Goal of the exercise: Retype the entries below word for word, leaving none out.

Records for processing section start

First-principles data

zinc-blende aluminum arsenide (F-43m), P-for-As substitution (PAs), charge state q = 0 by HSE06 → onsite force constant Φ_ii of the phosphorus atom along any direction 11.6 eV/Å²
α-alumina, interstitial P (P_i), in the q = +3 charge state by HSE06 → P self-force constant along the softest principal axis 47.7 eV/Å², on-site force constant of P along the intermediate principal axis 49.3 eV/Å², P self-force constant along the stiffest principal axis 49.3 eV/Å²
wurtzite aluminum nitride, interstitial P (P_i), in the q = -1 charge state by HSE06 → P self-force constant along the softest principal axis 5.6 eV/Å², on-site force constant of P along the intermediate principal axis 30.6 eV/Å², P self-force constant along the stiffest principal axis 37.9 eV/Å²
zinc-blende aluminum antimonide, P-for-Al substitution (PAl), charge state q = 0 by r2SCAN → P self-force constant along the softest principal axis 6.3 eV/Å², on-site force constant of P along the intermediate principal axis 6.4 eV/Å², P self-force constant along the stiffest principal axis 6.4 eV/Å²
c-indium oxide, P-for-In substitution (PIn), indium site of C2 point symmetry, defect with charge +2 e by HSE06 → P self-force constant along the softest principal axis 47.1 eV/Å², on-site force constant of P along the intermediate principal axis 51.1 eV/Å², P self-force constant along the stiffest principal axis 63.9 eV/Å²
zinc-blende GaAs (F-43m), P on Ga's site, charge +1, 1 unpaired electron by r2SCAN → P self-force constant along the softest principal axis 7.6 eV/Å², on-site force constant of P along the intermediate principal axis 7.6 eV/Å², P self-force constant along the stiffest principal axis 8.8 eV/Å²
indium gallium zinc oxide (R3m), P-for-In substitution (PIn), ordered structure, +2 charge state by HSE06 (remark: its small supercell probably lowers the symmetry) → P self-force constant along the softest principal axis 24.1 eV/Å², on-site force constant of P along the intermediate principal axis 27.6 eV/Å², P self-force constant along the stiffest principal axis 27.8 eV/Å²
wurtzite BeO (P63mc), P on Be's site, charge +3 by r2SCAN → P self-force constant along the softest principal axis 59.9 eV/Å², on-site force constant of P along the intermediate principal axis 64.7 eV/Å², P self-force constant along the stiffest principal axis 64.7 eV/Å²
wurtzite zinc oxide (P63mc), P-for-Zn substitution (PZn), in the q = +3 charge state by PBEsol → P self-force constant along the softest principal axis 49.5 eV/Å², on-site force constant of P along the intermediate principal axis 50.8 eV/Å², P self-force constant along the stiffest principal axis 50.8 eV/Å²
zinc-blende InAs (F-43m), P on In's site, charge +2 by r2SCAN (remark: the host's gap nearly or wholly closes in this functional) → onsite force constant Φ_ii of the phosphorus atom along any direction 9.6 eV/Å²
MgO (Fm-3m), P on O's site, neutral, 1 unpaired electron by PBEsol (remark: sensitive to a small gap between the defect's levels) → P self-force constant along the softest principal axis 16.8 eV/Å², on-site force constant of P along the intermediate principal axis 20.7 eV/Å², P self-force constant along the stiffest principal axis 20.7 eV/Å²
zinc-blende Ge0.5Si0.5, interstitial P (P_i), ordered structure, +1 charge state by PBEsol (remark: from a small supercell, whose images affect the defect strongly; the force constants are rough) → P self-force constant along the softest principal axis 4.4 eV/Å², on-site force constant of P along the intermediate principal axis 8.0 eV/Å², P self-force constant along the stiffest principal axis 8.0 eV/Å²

Records for processing section end

Answer box:
First-principles data

zinc-blende aluminum arsenide (F-43m), P-for-As substitution (PAs), charge state q = 0 by HSE06 → onsite force constant Φ_ii of the phosphorus atom along any direction 11.6 eV/Å²
α-alumina, interstitial P (P_i), in the q = +3 charge state by HSE06 → P self-force constant along the softest principal axis 47.7 eV/Å², on-site force constant of P along the intermediate principal axis 49.3 eV/Å², P self-force constant along the stiffest principal axis 49.3 eV/Å²
wurtzite aluminum nitride, interstitial P (P_i), in the q = -1 charge state by HSE06 → P self-force constant along the softest principal axis 5.6 eV/Å², on-site force constant of P along the intermediate principal axis 30.6 eV/Å², P self-force constant along the stiffest principal axis 37.9 eV/Å²
zinc-blende aluminum antimonide, P-for-Al substitution (PAl), charge state q = 0 by r2SCAN → P self-force constant along the softest principal axis 6.3 eV/Å², on-site force constant of P along the intermediate principal axis 6.4 eV/Å², P self-force constant along the stiffest principal axis 6.4 eV/Å²
c-indium oxide, P-for-In substitution (PIn), indium site of C2 point symmetry, defect with charge +2 e by HSE06 → P self-force constant along the softest principal axis 47.1 eV/Å², on-site force constant of P along the intermediate principal axis 51.1 eV/Å², P self-force constant along the stiffest principal axis 63.9 eV/Å²
zinc-blende GaAs (F-43m), P on Ga's site, charge +1, 1 unpaired electron by r2SCAN → P self-force constant along the softest principal axis 7.6 eV/Å², on-site force constant of P along the intermediate principal axis 7.6 eV/Å², P self-force constant along the stiffest principal axis 8.8 eV/Å²
indium gallium zinc oxide (R3m), P-for-In substitution (PIn), ordered structure, +2 charge state by HSE06 (remark: its small supercell probably lowers the symmetry) → P self-force constant along the softest principal axis 24.1 eV/Å², on-site force constant of P along the intermediate principal axis 27.6 eV/Å², P self-force constant along the stiffest principal axis 27.8 eV/Å²
wurtzite BeO (P63mc), P on Be's site, charge +3 by r2SCAN → P self-force constant along the softest principal axis 59.9 eV/Å², on-site force constant of P along the intermediate principal axis 64.7 eV/Å², P self-force constant along the stiffest principal axis 64.7 eV/Å²
wurtzite zinc oxide (P63mc), P-for-Zn substitution (PZn), in the q = +3 charge state by PBEsol → P self-force constant along the softest principal axis 49.5 eV/Å², on-site force constant of P along the intermediate principal axis 50.8 eV/Å², P self-force constant along the stiffest principal axis 50.8 eV/Å²
zinc-blende InAs (F-43m), P on In's site, charge +2 by r2SCAN (remark: the host's gap nearly or wholly closes in this functional) → onsite force constant Φ_ii of the phosphorus atom along any direction 9.6 eV/Å²
MgO (Fm-3m), P on O's site, neutral, 1 unpaired electron by PBEsol (remark: sensitive to a small gap between the defect's levels) → P self-force constant along the softest principal axis 16.8 eV/Å², on-site force constant of P along the intermediate principal axis 20.7 eV/Å², P self-force constant along the stiffest principal axis 20.7 eV/Å²
zinc-blende Ge0.5Si0.5, interstitial P (P_i), ordered structure, +1 charge state by PBEsol (remark: from a small supercell, whose images affect the defect strongly; the force constants are rough) → P self-force constant along the softest principal axis 4.4 eV/Å², on-site force constant of P along the intermediate principal axis 8.0 eV/Å², P self-force constant along the stiffest principal axis 8.0 eV/Å²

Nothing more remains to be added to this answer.